The task
Every line of the material is to be set down again without any change.

Provided material
::::

When CaTiP2O8 in C2/m (+3.6% biaxial strain in the (100) plane, other dimensions held) is calculated with CAM-B3LYP, the onset energy of strong light absorption (abs. coeff. 10/μm) is 7.559 eV, the reflectance at 589 nm is 5.783 %, the refractive index at a wavelength of 589 nm is 1.633, the absorption index k at 589 nm is 0.000, the refractive index at a wavelength of 193 nm is 1.843 and the absorption index k at 193 nm is 0.000.
When IrAsTe in Pca21 (-2.25% uniaxial strain along [010], other dimensions held) is calculated with DFT (r2SCAN), the onset energy of strong light absorption (abs. coeff. 10/μm) is 1.992 eV, the reflectance at 589 nm is 47.23 %, the refractive index at a wavelength of 589 nm is 5.298, the absorption index k at 589 nm is 0.703, the refractive index at a wavelength of 193 nm is 1.690 and the absorption index k at 193 nm is 2.708.
When SrPbHf2O6 in Imm2, orthorhombic ((100) in-plane biaxial strain of +0.75%) is calculated with DFT (r2SCAN), the onset energy of strong light absorption (abs. coeff. 10/μm) is 4.423 eV, the reflectance at 589 nm is 15.20 %, the refractive index at a wavelength of 589 nm is 2.278, the absorption index k at 589 nm is 0.000, the refractive index at a wavelength of 193 nm is 2.571 and the absorption index k at 193 nm is 1.381.
We ran DFT (PBEsol) on In2Ga2Al3P7 in R3m, rhombohedral and found that its onset energy of strong light absorption (abs. coeff. 10/μm) is 2.436 eV, its reflectance at 589 nm is 34.09 %, its refractive index at a wavelength of 589 nm is 3.799, its absorption index k at 589 nm is 0.163, its refractive index at a wavelength of 193 nm is 1.201 and its absorption index k at 193 nm is 2.720.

::::

Solution below
When CaTiP2O8 in C2/m (+3.6% biaxial strain in the (100) plane, other dimensions held) is calculated with CAM-B3LYP, the onset energy of strong light absorption (abs. coeff. 10/μm) is 7.559 eV, the reflectance at 589 nm is 5.783 %, the refractive index at a wavelength of 589 nm is 1.633, the absorption index k at 589 nm is 0.000, the refractive index at a wavelength of 193 nm is 1.843 and the absorption index k at 193 nm is 0.000.
When IrAsTe in Pca21 (-2.25% uniaxial strain along [010], other dimensions held) is calculated with DFT (r2SCAN), the onset energy of strong light absorption (abs. coeff. 10/μm) is 1.992 eV, the reflectance at 589 nm is 47.23 %, the refractive index at a wavelength of 589 nm is 5.298, the absorption index k at 589 nm is 0.703, the refractive index at a wavelength of 193 nm is 1.690 and the absorption index k at 193 nm is 2.708.
When SrPbHf2O6 in Imm2, orthorhombic ((100) in-plane biaxial strain of +0.75%) is calculated with DFT (r2SCAN), the onset energy of strong light absorption (abs. coeff. 10/μm) is 4.423 eV, the reflectance at 589 nm is 15.20 %, the refractive index at a wavelength of 589 nm is 2.278, the absorption index k at 589 nm is 0.000, the refractive index at a wavelength of 193 nm is 2.571 and the absorption index k at 193 nm is 1.381.
We ran DFT (PBEsol) on In2Ga2Al3P7 in R3m, rhombohedral and found that its onset energy of strong light absorption (abs. coeff. 10/μm) is 2.436 eV, its reflectance at 589 nm is 34.09 %, its refractive index at a wavelength of 589 nm is 3.799, its absorption index k at 589 nm is 0.163, its refractive index at a wavelength of 193 nm is 1.201 and its absorption index k at 193 nm is 2.720.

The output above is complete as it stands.